▶ WHAT THE TASK REQUIRES
Every record must be copied exactly.
═══ DATASET RECORDS ═══
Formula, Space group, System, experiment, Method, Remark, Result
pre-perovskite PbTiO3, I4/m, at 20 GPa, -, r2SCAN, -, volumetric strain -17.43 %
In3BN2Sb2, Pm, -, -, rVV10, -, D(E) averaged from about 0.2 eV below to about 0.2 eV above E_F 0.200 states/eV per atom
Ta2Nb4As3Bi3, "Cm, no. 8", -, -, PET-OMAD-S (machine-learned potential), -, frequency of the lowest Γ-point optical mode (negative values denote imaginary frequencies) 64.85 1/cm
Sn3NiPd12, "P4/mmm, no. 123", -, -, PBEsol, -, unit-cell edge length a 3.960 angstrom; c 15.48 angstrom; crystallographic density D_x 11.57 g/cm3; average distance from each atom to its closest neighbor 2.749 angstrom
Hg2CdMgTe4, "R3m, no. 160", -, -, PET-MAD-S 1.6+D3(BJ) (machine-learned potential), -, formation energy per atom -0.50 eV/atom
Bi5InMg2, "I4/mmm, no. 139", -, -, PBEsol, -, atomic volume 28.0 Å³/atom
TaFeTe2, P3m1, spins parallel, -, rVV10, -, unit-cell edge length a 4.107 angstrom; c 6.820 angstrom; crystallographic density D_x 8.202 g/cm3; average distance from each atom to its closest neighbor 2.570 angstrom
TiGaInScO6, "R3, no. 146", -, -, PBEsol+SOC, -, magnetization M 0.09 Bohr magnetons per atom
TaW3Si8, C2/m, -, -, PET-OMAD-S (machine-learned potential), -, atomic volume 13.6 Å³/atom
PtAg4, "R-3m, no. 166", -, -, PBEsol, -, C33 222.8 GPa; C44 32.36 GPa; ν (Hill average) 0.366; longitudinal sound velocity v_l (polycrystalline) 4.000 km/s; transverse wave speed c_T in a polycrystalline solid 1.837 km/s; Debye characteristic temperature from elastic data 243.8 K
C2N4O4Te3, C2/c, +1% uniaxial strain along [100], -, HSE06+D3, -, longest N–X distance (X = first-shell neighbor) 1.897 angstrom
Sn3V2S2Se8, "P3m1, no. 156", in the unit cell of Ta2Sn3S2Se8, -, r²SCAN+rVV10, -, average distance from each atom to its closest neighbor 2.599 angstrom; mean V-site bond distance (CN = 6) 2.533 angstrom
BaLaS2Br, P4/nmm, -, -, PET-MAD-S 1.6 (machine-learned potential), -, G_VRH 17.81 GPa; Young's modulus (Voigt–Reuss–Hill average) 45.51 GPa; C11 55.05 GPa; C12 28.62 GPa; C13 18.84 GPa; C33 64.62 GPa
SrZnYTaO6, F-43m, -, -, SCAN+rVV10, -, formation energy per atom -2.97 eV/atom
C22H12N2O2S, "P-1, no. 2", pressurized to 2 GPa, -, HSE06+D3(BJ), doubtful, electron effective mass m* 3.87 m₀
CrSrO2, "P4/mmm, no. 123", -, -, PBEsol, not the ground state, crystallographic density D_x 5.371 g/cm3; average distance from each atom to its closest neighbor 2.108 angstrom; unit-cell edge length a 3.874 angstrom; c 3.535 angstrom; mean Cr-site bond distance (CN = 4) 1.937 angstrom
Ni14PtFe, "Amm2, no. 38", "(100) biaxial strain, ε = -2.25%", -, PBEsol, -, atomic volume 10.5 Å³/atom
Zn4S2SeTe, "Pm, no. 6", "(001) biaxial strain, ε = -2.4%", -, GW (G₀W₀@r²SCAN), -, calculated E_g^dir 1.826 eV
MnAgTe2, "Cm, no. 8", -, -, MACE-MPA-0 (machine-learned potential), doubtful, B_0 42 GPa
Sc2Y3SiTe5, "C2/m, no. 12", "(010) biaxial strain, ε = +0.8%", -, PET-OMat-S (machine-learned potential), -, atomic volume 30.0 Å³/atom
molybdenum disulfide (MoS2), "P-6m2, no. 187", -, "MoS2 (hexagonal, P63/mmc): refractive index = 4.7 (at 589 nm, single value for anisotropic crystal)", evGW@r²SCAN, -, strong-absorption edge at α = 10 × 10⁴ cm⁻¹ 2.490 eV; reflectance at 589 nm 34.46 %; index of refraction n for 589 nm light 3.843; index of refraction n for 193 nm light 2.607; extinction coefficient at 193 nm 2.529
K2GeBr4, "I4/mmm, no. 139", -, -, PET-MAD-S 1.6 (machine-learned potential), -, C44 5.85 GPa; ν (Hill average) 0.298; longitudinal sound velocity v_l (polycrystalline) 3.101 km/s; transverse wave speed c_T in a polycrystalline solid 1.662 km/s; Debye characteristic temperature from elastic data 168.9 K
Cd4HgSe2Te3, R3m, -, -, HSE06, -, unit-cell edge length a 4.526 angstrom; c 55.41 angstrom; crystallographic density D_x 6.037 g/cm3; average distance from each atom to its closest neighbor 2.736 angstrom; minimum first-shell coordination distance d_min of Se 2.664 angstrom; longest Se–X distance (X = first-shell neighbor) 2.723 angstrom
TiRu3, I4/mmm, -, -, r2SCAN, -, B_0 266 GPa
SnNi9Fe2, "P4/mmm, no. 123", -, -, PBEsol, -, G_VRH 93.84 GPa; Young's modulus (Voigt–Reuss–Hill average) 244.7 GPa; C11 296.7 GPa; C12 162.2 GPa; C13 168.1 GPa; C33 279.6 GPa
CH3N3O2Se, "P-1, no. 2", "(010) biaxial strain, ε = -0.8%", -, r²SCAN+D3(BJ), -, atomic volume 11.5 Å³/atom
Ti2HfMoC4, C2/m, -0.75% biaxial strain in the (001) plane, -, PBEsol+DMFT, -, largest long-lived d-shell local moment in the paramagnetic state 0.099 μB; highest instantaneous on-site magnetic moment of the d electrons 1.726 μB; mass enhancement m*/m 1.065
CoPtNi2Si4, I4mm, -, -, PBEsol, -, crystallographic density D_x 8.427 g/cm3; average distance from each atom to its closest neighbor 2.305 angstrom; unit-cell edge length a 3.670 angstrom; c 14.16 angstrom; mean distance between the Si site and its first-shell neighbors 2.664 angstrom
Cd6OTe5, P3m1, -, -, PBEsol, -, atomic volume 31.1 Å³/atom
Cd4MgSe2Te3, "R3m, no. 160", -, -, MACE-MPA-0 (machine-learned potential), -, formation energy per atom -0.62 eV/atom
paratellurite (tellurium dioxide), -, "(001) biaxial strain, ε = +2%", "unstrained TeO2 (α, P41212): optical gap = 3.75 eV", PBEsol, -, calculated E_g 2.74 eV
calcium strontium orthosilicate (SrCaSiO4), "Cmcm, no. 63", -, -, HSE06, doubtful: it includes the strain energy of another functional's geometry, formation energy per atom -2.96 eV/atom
═══
▶ SOLUTION FOR THIS EXERCISE
Formula, Space group, System, experiment, Method, Remark, Result
pre-perovskite PbTiO3, I4/m, at 20 GPa, -, r2SCAN, -, volumetric strain -17.43 %
In3BN2Sb2, Pm, -, -, rVV10, -, D(E) averaged from about 0.2 eV below to about 0.2 eV above E_F 0.200 states/eV per atom
Ta2Nb4As3Bi3, "Cm, no. 8", -, -, PET-OMAD-S (machine-learned potential), -, frequency of the lowest Γ-point optical mode (negative values denote imaginary frequencies) 64.85 1/cm
Sn3NiPd12, "P4/mmm, no. 123", -, -, PBEsol, -, unit-cell edge length a 3.960 angstrom; c 15.48 angstrom; crystallographic density D_x 11.57 g/cm3; average distance from each atom to its closest neighbor 2.749 angstrom
Hg2CdMgTe4, "R3m, no. 160", -, -, PET-MAD-S 1.6+D3(BJ) (machine-learned potential), -, formation energy per atom -0.50 eV/atom
Bi5InMg2, "I4/mmm, no. 139", -, -, PBEsol, -, atomic volume 28.0 Å³/atom
TaFeTe2, P3m1, spins parallel, -, rVV10, -, unit-cell edge length a 4.107 angstrom; c 6.820 angstrom; crystallographic density D_x 8.202 g/cm3; average distance from each atom to its closest neighbor 2.570 angstrom
TiGaInScO6, "R3, no. 146", -, -, PBEsol+SOC, -, magnetization M 0.09 Bohr magnetons per atom
TaW3Si8, C2/m, -, -, PET-OMAD-S (machine-learned potential), -, atomic volume 13.6 Å³/atom
PtAg4, "R-3m, no. 166", -, -, PBEsol, -, C33 222.8 GPa; C44 32.36 GPa; ν (Hill average) 0.366; longitudinal sound velocity v_l (polycrystalline) 4.000 km/s; transverse wave speed c_T in a polycrystalline solid 1.837 km/s; Debye characteristic temperature from elastic data 243.8 K
C2N4O4Te3, C2/c, +1% uniaxial strain along [100], -, HSE06+D3, -, longest N–X distance (X = first-shell neighbor) 1.897 angstrom
Sn3V2S2Se8, "P3m1, no. 156", in the unit cell of Ta2Sn3S2Se8, -, r²SCAN+rVV10, -, average distance from each atom to its closest neighbor 2.599 angstrom; mean V-site bond distance (CN = 6) 2.533 angstrom
BaLaS2Br, P4/nmm, -, -, PET-MAD-S 1.6 (machine-learned potential), -, G_VRH 17.81 GPa; Young's modulus (Voigt–Reuss–Hill average) 45.51 GPa; C11 55.05 GPa; C12 28.62 GPa; C13 18.84 GPa; C33 64.62 GPa
SrZnYTaO6, F-43m, -, -, SCAN+rVV10, -, formation energy per atom -2.97 eV/atom
C22H12N2O2S, "P-1, no. 2", pressurized to 2 GPa, -, HSE06+D3(BJ), doubtful, electron effective mass m* 3.87 m₀
CrSrO2, "P4/mmm, no. 123", -, -, PBEsol, not the ground state, crystallographic density D_x 5.371 g/cm3; average distance from each atom to its closest neighbor 2.108 angstrom; unit-cell edge length a 3.874 angstrom; c 3.535 angstrom; mean Cr-site bond distance (CN = 4) 1.937 angstrom
Ni14PtFe, "Amm2, no. 38", "(100) biaxial strain, ε = -2.25%", -, PBEsol, -, atomic volume 10.5 Å³/atom
Zn4S2SeTe, "Pm, no. 6", "(001) biaxial strain, ε = -2.4%", -, GW (G₀W₀@r²SCAN), -, calculated E_g^dir 1.826 eV
MnAgTe2, "Cm, no. 8", -, -, MACE-MPA-0 (machine-learned potential), doubtful, B_0 42 GPa
Sc2Y3SiTe5, "C2/m, no. 12", "(010) biaxial strain, ε = +0.8%", -, PET-OMat-S (machine-learned potential), -, atomic volume 30.0 Å³/atom
molybdenum disulfide (MoS2), "P-6m2, no. 187", -, "MoS2 (hexagonal, P63/mmc): refractive index = 4.7 (at 589 nm, single value for anisotropic crystal)", evGW@r²SCAN, -, strong-absorption edge at α = 10 × 10⁴ cm⁻¹ 2.490 eV; reflectance at 589 nm 34.46 %; index of refraction n for 589 nm light 3.843; index of refraction n for 193 nm light 2.607; extinction coefficient at 193 nm 2.529
K2GeBr4, "I4/mmm, no. 139", -, -, PET-MAD-S 1.6 (machine-learned potential), -, C44 5.85 GPa; ν (Hill average) 0.298; longitudinal sound velocity v_l (polycrystalline) 3.101 km/s; transverse wave speed c_T in a polycrystalline solid 1.662 km/s; Debye characteristic temperature from elastic data 168.9 K
Cd4HgSe2Te3, R3m, -, -, HSE06, -, unit-cell edge length a 4.526 angstrom; c 55.41 angstrom; crystallographic density D_x 6.037 g/cm3; average distance from each atom to its closest neighbor 2.736 angstrom; minimum first-shell coordination distance d_min of Se 2.664 angstrom; longest Se–X distance (X = first-shell neighbor) 2.723 angstrom
TiRu3, I4/mmm, -, -, r2SCAN, -, B_0 266 GPa
SnNi9Fe2, "P4/mmm, no. 123", -, -, PBEsol, -, G_VRH 93.84 GPa; Young's modulus (Voigt–Reuss–Hill average) 244.7 GPa; C11 296.7 GPa; C12 162.2 GPa; C13 168.1 GPa; C33 279.6 GPa
CH3N3O2Se, "P-1, no. 2", "(010) biaxial strain, ε = -0.8%", -, r²SCAN+D3(BJ), -, atomic volume 11.5 Å³/atom
Ti2HfMoC4, C2/m, -0.75% biaxial strain in the (001) plane, -, PBEsol+DMFT, -, largest long-lived d-shell local moment in the paramagnetic state 0.099 μB; highest instantaneous on-site magnetic moment of the d electrons 1.726 μB; mass enhancement m*/m 1.065
CoPtNi2Si4, I4mm, -, -, PBEsol, -, crystallographic density D_x 8.427 g/cm3; average distance from each atom to its closest neighbor 2.305 angstrom; unit-cell edge length a 3.670 angstrom; c 14.16 angstrom; mean distance between the Si site and its first-shell neighbors 2.664 angstrom
Cd6OTe5, P3m1, -, -, PBEsol, -, atomic volume 31.1 Å³/atom
Cd4MgSe2Te3, "R3m, no. 160", -, -, MACE-MPA-0 (machine-learned potential), -, formation energy per atom -0.62 eV/atom
paratellurite (tellurium dioxide), -, "(001) biaxial strain, ε = +2%", "unstrained TeO2 (α, P41212): optical gap = 3.75 eV", PBEsol, -, calculated E_g 2.74 eV
calcium strontium orthosilicate (SrCaSiO4), "Cmcm, no. 63", -, -, HSE06, doubtful: it includes the strain energy of another functional's geometry, formation energy per atom -2.96 eV/atom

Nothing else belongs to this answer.